* **HOW TO COMPLETE THIS TASK**: The lines from the start of the data through the line with "bare W(110) slab, C" are to be returned verbatim; all later lines are to be omitted.

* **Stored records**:
+++
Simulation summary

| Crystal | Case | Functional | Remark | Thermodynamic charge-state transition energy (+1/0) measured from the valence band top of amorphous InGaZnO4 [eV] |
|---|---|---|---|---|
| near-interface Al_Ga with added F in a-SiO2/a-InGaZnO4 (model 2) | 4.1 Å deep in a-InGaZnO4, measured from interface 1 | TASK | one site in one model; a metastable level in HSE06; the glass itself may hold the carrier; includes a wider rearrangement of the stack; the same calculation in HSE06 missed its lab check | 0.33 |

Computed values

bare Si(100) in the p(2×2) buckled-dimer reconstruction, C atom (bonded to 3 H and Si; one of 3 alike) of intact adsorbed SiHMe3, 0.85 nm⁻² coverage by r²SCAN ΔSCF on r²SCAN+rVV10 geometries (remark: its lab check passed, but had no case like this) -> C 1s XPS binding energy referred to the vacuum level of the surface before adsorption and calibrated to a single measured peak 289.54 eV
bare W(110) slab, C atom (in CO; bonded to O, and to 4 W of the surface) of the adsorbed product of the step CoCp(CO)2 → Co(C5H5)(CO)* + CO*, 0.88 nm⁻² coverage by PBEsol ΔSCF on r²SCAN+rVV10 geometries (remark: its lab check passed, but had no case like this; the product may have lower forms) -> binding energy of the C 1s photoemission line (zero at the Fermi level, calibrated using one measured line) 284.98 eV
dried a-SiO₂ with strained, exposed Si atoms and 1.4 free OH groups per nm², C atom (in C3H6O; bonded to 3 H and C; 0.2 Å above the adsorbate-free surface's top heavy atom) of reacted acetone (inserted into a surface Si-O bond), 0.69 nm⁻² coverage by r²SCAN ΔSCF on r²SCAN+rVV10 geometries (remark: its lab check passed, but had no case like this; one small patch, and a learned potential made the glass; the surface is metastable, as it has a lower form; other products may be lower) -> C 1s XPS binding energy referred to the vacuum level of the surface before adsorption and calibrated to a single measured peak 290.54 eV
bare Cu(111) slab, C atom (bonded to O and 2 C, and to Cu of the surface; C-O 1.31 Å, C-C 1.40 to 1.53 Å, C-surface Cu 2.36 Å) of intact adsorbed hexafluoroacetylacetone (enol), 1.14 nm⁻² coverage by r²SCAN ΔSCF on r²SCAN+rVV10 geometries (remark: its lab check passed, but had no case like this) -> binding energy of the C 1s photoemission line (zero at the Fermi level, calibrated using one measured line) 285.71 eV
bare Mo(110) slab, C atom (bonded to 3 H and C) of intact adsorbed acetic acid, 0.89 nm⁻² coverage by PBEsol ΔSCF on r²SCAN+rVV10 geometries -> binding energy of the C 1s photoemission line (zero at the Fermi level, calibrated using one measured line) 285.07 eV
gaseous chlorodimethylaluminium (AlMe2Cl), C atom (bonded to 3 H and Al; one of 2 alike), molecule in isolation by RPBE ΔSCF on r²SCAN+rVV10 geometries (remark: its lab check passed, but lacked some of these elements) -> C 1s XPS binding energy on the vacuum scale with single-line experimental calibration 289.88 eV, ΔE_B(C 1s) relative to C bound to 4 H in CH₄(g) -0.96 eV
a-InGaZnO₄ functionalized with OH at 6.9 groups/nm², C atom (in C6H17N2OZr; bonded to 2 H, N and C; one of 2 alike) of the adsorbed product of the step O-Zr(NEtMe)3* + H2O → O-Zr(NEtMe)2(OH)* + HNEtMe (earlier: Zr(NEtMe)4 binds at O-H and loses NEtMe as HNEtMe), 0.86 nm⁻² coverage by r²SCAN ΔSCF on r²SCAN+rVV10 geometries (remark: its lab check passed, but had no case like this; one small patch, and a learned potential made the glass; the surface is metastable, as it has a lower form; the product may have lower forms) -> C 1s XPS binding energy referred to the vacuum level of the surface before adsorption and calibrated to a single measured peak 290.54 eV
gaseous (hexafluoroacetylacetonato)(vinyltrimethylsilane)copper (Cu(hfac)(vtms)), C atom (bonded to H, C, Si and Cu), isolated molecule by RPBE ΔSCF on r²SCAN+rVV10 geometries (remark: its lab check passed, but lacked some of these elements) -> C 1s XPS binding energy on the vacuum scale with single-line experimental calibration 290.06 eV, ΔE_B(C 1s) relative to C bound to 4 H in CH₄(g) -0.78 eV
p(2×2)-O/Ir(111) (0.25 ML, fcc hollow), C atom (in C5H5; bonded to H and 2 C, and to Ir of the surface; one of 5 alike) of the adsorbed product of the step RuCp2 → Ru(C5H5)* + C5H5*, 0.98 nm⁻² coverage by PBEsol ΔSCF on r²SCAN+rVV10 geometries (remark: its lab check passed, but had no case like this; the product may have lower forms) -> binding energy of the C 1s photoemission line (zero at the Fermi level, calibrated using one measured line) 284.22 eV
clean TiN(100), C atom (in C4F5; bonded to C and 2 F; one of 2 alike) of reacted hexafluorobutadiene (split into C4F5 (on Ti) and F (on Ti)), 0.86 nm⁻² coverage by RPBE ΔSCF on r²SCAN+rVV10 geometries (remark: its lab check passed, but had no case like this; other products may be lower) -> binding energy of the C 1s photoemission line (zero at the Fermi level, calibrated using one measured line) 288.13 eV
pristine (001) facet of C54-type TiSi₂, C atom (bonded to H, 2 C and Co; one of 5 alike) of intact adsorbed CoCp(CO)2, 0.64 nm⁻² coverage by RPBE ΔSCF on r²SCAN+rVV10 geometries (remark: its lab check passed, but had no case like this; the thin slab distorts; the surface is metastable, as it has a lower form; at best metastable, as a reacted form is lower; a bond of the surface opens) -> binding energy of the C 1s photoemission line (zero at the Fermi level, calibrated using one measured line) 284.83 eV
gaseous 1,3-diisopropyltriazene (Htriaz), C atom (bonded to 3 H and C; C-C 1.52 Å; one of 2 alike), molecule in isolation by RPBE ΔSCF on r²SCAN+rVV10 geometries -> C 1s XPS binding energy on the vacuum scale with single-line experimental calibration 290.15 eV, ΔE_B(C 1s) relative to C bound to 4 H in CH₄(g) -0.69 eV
+++
* **YOUR RESPONSE**:
Simulation summary

| Crystal | Case | Functional | Remark | Thermodynamic charge-state transition energy (+1/0) measured from the valence band top of amorphous InGaZnO4 [eV] |
|---|---|---|---|---|
| near-interface Al_Ga with added F in a-SiO2/a-InGaZnO4 (model 2) | 4.1 Å deep in a-InGaZnO4, measured from interface 1 | TASK | one site in one model; a metastable level in HSE06; the glass itself may hold the carrier; includes a wider rearrangement of the stack; the same calculation in HSE06 missed its lab check | 0.33 |

Computed values

bare Si(100) in the p(2×2) buckled-dimer reconstruction, C atom (bonded to 3 H and Si; one of 3 alike) of intact adsorbed SiHMe3, 0.85 nm⁻² coverage by r²SCAN ΔSCF on r²SCAN+rVV10 geometries (remark: its lab check passed, but had no case like this) -> C 1s XPS binding energy referred to the vacuum level of the surface before adsorption and calibrated to a single measured peak 289.54 eV
bare W(110) slab, C atom (in CO; bonded to O, and to 4 W of the surface) of the adsorbed product of the step CoCp(CO)2 → Co(C5H5)(CO)* + CO*, 0.88 nm⁻² coverage by PBEsol ΔSCF on r²SCAN+rVV10 geometries (remark: its lab check passed, but had no case like this; the product may have lower forms) -> binding energy of the C 1s photoemission line (zero at the Fermi level, calibrated using one measured line) 284.98 eV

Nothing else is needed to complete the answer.